▶ Work to complete
In the entries that follow, the lines from the one with "Br 0.534 0.328 0.696" through the one with "Br 0.011 0.748 0.900" are the ones to write out, exactly and with both ends included. Nothing else should appear.

▶ Given data
Br 0.118 0.311 0.063
Br 0.898 0.025 0.253
Br 0.709 0.563 0.790
Br 0.292 0.766 0.546
Br 0.302 0.630 0.873
Br 0.703 0.700 0.461
Br 0.495 0.587 0.349
Br 0.890 0.506 0.280
Br 0.113 0.964 0.744
Br 0.901 0.678 0.917
Br 0.691 0.238 0.472
Br 0.714 0.364 0.136
Zn has 5 or 6 I/Br at 2.44–2.94 Å; Cr has 6 I/Br at 2.49–2.71 Å; Cu has 6 I/Br at 2.52–2.94 Å.

The lowest states of the two searches for Zn2Cr3Cu2I3Br14, in the potential:
group  atoms  Å³/atom  meV/atom
P1        24    29.37       0.0
P1        24    29.30       0.6
P1        24    29.59       1.1
P1        48    29.87       3.0
P1        48    29.23       3.2
P1        48    29.34       3.3
P1        48    29.17      13.5
P1        24    29.12      15.5
P1        24    29.03      16.0
P1        24    28.50      16.2
P1        24    28.55      17.3
P1        48    28.02      17.4

The lowest of them:
P1; a 6.639, b 7.598, c 15.610, α 93.4, β 97.2, γ 114.6
Zn 0.375 0.358 0.219
Zn 0.317 0.643 0.087
Cr 0.933 0.966 0.731
Cr 0.436 0.174 0.407
Cr 0.934 0.102 0.510
Cu 0.260 0.862 0.880
Cu 0.900 0.535 0.792
I 0.679 0.077 0.953
I 0.648 0.994 0.128
I 0.695 0.175 0.770
Br 0.487 0.415 0.078
Br 0.047 0.634 0.970
Br 0.222 0.368 0.445
Br 0.723 0.304 0.543
Br 0.147 0.538 0.215
Br 0.684 0.461 0.339
Br 0.151 0.910 0.473
Br 0.645 0.974 0.374
Br 0.155 0.765 0.714
Br 0.691 0.829 0.584
Br 0.184 0.037 0.261
Br 0.650 0.693 0.792
Br 0.185 0.150 0.866
Br 0.177 0.236 0.654
Zn has 4 I/Br at 2.38–2.63 Å; Cr has 6 I/Br at 2.45–2.76 Å; Cu has 3 or 4 I/Br at 2.39–2.63 Å; I–I contacts of 2.86–3.00 Å.

The lowest states of the two searches for ZnCr3CuI3Br10, in the potential:
group  atoms  Å³/atom  meV/atom
P1        18    28.97       0.0
P1        18    29.12       0.2
P1        18    29.14       0.9
P1        18    29.28       1.3
Cm        18    30.17       2.7
P1        36    30.66       4.1
P1        36    29.82       4.3
P1        36    29.59       4.5
P1        36    29.70       4.7
P1        36    28.96       4.7
P1        36    29.77       4.9
P1        36    29.66       5.5

The lowest of them:
P1; a 6.502, b 8.413, c 10.054, α 96.7, β 93.9, γ 106.2
Zn 0.864 0.070 0.280
Cr 0.112 0.391 0.996
Cr 0.263 0.826 0.130
Cr 0.539 0.147 0.926
Cu 0.420 0.203 0.527
I 0.729 0.472 0.544
I 0.518 0.708 0.613
I 0.298 0.988 0.694
Br 0.452 0.405 0.878
Br 0.789 0.301 0.137
Br 0.948 0.805 0.265
Br 0.583 0.880 0.995
Br 0.498 0.993 0.342
Br 0.863 0.197 0.804
Br 0.331 0.572 0.202
Br 0.219 0.094 0.061
Br 0.097 0.272 0.447
Br 0.031 0.662 0.929
Zn has 4 Br at 2.35–2.67 Å; Cr has 6 I/Br at 2.45–2.90 Å; Cu has 4 I/Br at 2.44–2.61 Å; I–I contacts of 2.77–3.14 Å.

The lowest states of the two searches for Zn2Cr3Cu2I4Br13, in the potential:
group  atoms  Å³/atom  meV/atom
P1        24    28.30       0.0
P1        24    28.22       0.4
P1        48    28.34       0.5
P1        24    28.45       5.6
P1        48    28.42       6.6
P1        24    28.57       6.8
P1        24    28.43      11.8
P1        24    28.16      12.4
P1        48    28.38      14.6
P1        24    28.36      14.9
P1        48    28.30      15.1
P1        24    28.03      16.4

The lowest of them:
P1; a 6.321, b 6.435, c 17.561, α 82.0, β 79.7, γ 76.2
Zn 0.183 0.960 0.967
Zn 0.901 0.621 0.459
Cr 0.807 0.554 0.690
Cr 0.951 0.144 0.360
Cr 0.260 0.528 0.798
Cu 0.865 0.090 0.559
Cu 0.011 0.116 0.162
I 0.110 0.540 0.144
I 0.469 0.693 0.049
I 0.431 0.234 0.910
I 0.727 0.411 0.249
Br 0.182 0.399 0.366
Br 0.535 0.750 0.793
Br 0.231 0.963 0.258
Br 0.534 0.328 0.696
Br 0.061 0.348 0.587
Br 0.150 0.882 0.461
Br 0.705 0.894 0.364
Br 0.992 0.305 0.794
Br 0.074 0.781 0.694
Br 0.859 0.121 0.050
Br 0.641 0.816 0.586
Br 0.660 0.352 0.461
Br 0.011 0.748 0.900
Zn has 4 or 6 I/Br at 2.39–2.83 Å; Cr has 6 I/Br at 2.47–2.76 Å; Cu has 4 I/Br at 2.33–2.91 Å; I–I contacts of 2.86–2.98 Å.

The lowest states of the two searches for ZnCr3CuI2Br11, in the potential:
group  atoms  Å³/atom  meV/atom
P1        36    29.62       0.0
P1        36    29.65       0.0
P1        36    28.64       0.8
P1        36    29.64       3.3
P1        36    28.48       3.8
P1        36    29.76       3.8
P1        36    29.55       5.8
P1        36    29.46       6.3
P1        36    29.77       7.3
P1        36    29.82       8.6
P1        36    29.86       8.6
P1        36    29.59       9.5

The lowest of them:
P1; a 6.287, b 6.304, c 31.017, α 87.4, β 86.7, γ 60.3
Zn 0.863 0.853 0.226
Zn 0.866 0.351 0.226
Cr 0.362 0.736 0.741
Cr 0.992 0.055 0.937
Cr 0.480 0.758 0.425
Cr 0.145 0.423 0.425
Cr 0.325 0.389 0.938
Cr 0.031 0.405 0.741
Cu 0.611 0.189 0.644
Cu 0.530 0.490 0.095
I 0.871 0.952 0.580
I 0.297 0.271 0.095
I 0.361 0.462 0.581
I 0.750 0.723 0.094
Br 0.687 0.713 0.787
Br 0.844 0.099 0.285
Br 0.448 0.087 0.471
Br 0.149 0.738 0.470
Br 0.800 0.440 0.472
Br 0.997 0.365 0.983
Br 0.294 0.718 0.984
Br 0.647 0.070 0.983
Br 0.199 0.437 0.228
Br 0.340 0.412 0.786
Br 0.670 0.374 0.891
Br 0.021 0.726 0.891
Br 0.319 0.079 0.891
Br 0.824 0.739 0.378
Br 0.470 0.449 0.379
Br 0.178 0.095 0.378
Br 0.055 0.727 0.696
Br 0.704 0.438 0.692
Br 0.346 0.079 0.692
Br 0.892 0.101 0.166
Br 0.037 0.065 0.787
Br 0.529 0.767 0.226
Zn has 4 Br at 2.40–2.43 Å; Cr has 6 Br at 2.48–2.55 Å; Cu has 2 or 4 I/Br at 2.46–2.56 Å; I–I contacts of 3.10–3.21 Å.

▶ Written solution
Br 0.534 0.328 0.696
Br 0.061 0.348 0.587
Br 0.150 0.882 0.461
Br 0.705 0.894 0.364
Br 0.992 0.305 0.794
Br 0.074 0.781 0.694
Br 0.859 0.121 0.050
Br 0.641 0.816 0.586
Br 0.660 0.352 0.461
Br 0.011 0.748 0.900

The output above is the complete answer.